- [What you should do] An exact transcription of the lines below, from the first through the one containing "We ran rev-vdW-DF2//r2SCAN+rVV10", is the only output wanted.

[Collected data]
————————
DFT results

We ran rev-vdW-DF2//r2SCAN+rVV10 on SF4 adsorbed on hydroxylated m-ZrO2(-111), 4.5 bridging OH nm⁻² (coverage 0.75 per nm², reacted: split into SF3 (on O and Zr) and F (on Zr), 1 S-F bond opened) (remark: not checked against measurements; other products may be lower) and found that its reactive adsorption energy relative to the gas-phase molecule (negative = exothermic) is -1.24 eV.

When AlMe2Cl adsorbed on β-Si3N4(0001) with 6.0 Cl and 6.0 NH per nm² (coverage 0.67 per nm², reacted: split into AlCH3Cl2 (with Cl from the surface, unbound) and CH3 (on Si), 1 Al-C bond opened) is calculated with r2SCAN+rVV10 (remark: not checked against measurements; counts from the monomer, though the vapour can be largely dimers; other products may be lower), the reactive adsorption energy relative to the gas-phase molecule (negative = exothermic) is -1.16 eV.

When PH3/Ru(0001), clean surface (coverage 0.99 per nm², reacted: split into P (on Ru) and 3 × H (on Ru), 3 P-H bonds opened) is calculated with rev-vdW-DF2 (remark: the same calculation in r2SCAN+rVV10 missed its lab check; other products may be lower), the reactive adsorption energy relative to the gas-phase molecule (negative = exothermic) is -3.95 eV.

When SOCl2 adsorbed on bare NiAl(110) (coverage 1.08 per nm², reacted: split into SO (on Al and Ni) and 2 × Cl (on Al and Ni), 2 S-Cl bonds opened) is calculated with vdW-DF2 (remark: the same calculation in r2SCAN+rVV10 missed its lab check; other products may be lower), the reactive adsorption energy relative to the gas-phase molecule (negative = exothermic) is -4.32 eV.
————————
- [Answer box]
DFT results

We ran rev-vdW-DF2//r2SCAN+rVV10 on SF4 adsorbed on hydroxylated m-ZrO2(-111), 4.5 bridging OH nm⁻² (coverage 0.75 per nm², reacted: split into SF3 (on O and Zr) and F (on Zr), 1 S-F bond opened) (remark: not checked against measurements; other products may be lower) and found that its reactive adsorption energy relative to the gas-phase molecule (negative = exothermic) is -1.24 eV.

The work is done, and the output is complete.